WHAT YOU SHOULD DO => Using the listing below, print exactly everything from the line with "According to r2SCAN, LiLaAlSbO6" down to the line with "According to r2SCAN+rVV10, CdGeTeSe", both included, and nothing more.

★ ★ ★

First-principles data

According to HSE06, ZnGaNbW2O8 (No. 36) has a volume of 11.0 Å³/atom.
At the r2SCAN with the coupling to phonons level, the titanium niobium nitride Ti3NbN4 (No. 139) (spin-orbit: if heavy) shows a Sommerfeld coefficient γ in r2SCAN, with any correction for spin-orbit coupling of 17.57 mJ/(mol K²).
According to r2SCAN, Sc2Mo3GeB2 (I-42m) has a formation energy of -0.52 eV/atom.
According to r2SCAN, ilmenite-type ZnGeO3 (R-3) has a bulk modulus of 196 GPa.
At the Boltzmann equation in r2SCAN level, barium manganite (BaMnO3) (No. 62) (temperature: 300) (remark: without scattering by spins) shows a mean lattice thermal conductivity at 300 K by the Boltzmann equation in r2SCAN of 11.85 W/(m K), a lattice thermal conductivity in r2SCAN at 300 K in the worst direction of 2.33 W/(m K) and a ratio of the lattice thermal conductivity in r2SCAN at 300 K in the best direction to that in the worst of 13.2.
According to r2SCAN, LiLaAlSbO6 (No. 149) (temperature: 300, grain: 20) has a lattice thermal conductivity along c at 300 K by the Boltzmann equation in r2SCAN of 4.46 W/(m K).
According to Boltzmann equation in r2SCAN+rVV10, ZnAlAsSe (R3m) (temperature: 300) has a mean lattice thermal conductivity in r2SCAN with dispersion forces at 300 K of 19.3 W/(m K), a lattice thermal conductivity in its worst direction at 300 K by the Boltzmann equation in r2SCAN of 16.93 W/(m K), a ratio of the best direction's lattice thermal conductivity to the worst's at 300 K by the Boltzmann equation in r2SCAN of 1.21, a mean width of the phonons, as a share of their frequency, at 300 K by the Boltzmann equation in r2SCAN of 0.63 % and a share of the lattice thermal conductivity that is tunnelling between modes at 300 K by the Boltzmann equation in r2SCAN of 0.43 %.
According to r2SCAN+rVV10, CdGeTeSe (No. 156) has a bulk modulus of 42 GPa.
At the r2SCAN+rVV10 level, Hg2ZnAu2Te4 (I-42m) shows a volume of 31.6 Å³/atom.
According to r2SCAN+rVV10, bismuth copper oxyselenide (BiCuOSe) (No. 129) has a volume of 17.1 Å³/atom.
According to r2SCAN+rVV10, the (210) surface of cubic boron arsenide (No. 216) (remark: may be polar) has a surface energy of 2.05 J/m2.
According to r2SCAN, ferroelectric lithium tantalate has a shear modulus of 93 GPa and a Young's modulus of 226 GPa. In the lab, LiTaO3 (R3c) shows a shear modulus of 92.02 GPa (trigonal, 298 K, Hill average of single-crystal elastic constants) and a Young's modulus of 200 GPa (approximate value).
At the r2SCAN level, the (100) surface of hafnium tin oxide HfSnO4 (No. 47) shows a surface energy of 1.35 J/m2.
At the QSGW with the vertex level, Ru3IrHgSb9Te3 (R3) shows a band gap by QSGW with the vertex of 0.71 eV and a least direct gap by QSGW with the vertex of 0.71 eV.
At the r2SCAN level, the Co-Ni-Be compound Co2NiBe6 (No. 189) shows a calculated band gap of 0.00 eV.
At the r2SCAN+U level, the aluminum vanadium oxide AlV2O4 (No. 141) shows a magnetic moment of 0.00 μB/atom.
According to r2SCAN+rVV10, the (001) surface of calcium lead selenide CaPb4Se5 (No. 139) has a surface energy of 0.37 J/m2.
At the r2SCAN level, Si3Te5Se (No. 14) (temperature: 300) shows a lattice thermal conductivity along c at 300 K by the Boltzmann equation in r2SCAN of 0.71 W/(m K).
According to r2SCAN, Nb3MoC3H (P4/mmm) has a volume of 10.7 Å³/atom.
At the r2SCAN, for the best-conducting or the mean polarisation level, Mg6GeAsN2 (No. 225) (remark: above a zero of ε1 at 1.14 eV that is too damped to count) shows an energy of the lowest plasmon for the best-conducting or the mean polarisation of 15.49 eV.
At the r2SCAN level, AsP (P3m1) shows a magnetic moment of 0.00 μB/atom.
At the a thermal average over PBEsol's bands (fitted to HSE06's, with spin-orbit coupling) level, the magnesium hafnium nitride MgHfN2 (No. 166) (carriers: holes) shows a holes' conductivity mass on HSE06's bands of 0.770 mₑ.
According to r2SCAN+rVV10, the (30-2) surface of ordered Cd0.25Zn0.75Se (No. 5) has a surface energy of 0.53 J/m2.
At the r2SCAN+rVV10 level, Mg2PdAgGeSb (No. 25) shows a least plasma energy over polarisations of 4.96 eV, a ratio of the second-greatest to the greatest of the three principal plasma energies of 0.97, a share of sunlight that a flat surface absorbs of 38 %, a transmittance of daylight through a film 10 nm thick of 76 %, a plasmonic quality −ε1/ε2 at 633 nm of 1.25 and a reflectance at 633 nm of 59 %.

★ ★ ★

FINISHED EXERCISE =>
According to r2SCAN, LiLaAlSbO6 (No. 149) (temperature: 300, grain: 20) has a lattice thermal conductivity along c at 300 K by the Boltzmann equation in r2SCAN of 4.46 W/(m K).
According to Boltzmann equation in r2SCAN+rVV10, ZnAlAsSe (R3m) (temperature: 300) has a mean lattice thermal conductivity in r2SCAN with dispersion forces at 300 K of 19.3 W/(m K), a lattice thermal conductivity in its worst direction at 300 K by the Boltzmann equation in r2SCAN of 16.93 W/(m K), a ratio of the best direction's lattice thermal conductivity to the worst's at 300 K by the Boltzmann equation in r2SCAN of 1.21, a mean width of the phonons, as a share of their frequency, at 300 K by the Boltzmann equation in r2SCAN of 0.63 % and a share of the lattice thermal conductivity that is tunnelling between modes at 300 K by the Boltzmann equation in r2SCAN of 0.43 %.
According to r2SCAN+rVV10, CdGeTeSe (No. 156) has a bulk modulus of 42 GPa.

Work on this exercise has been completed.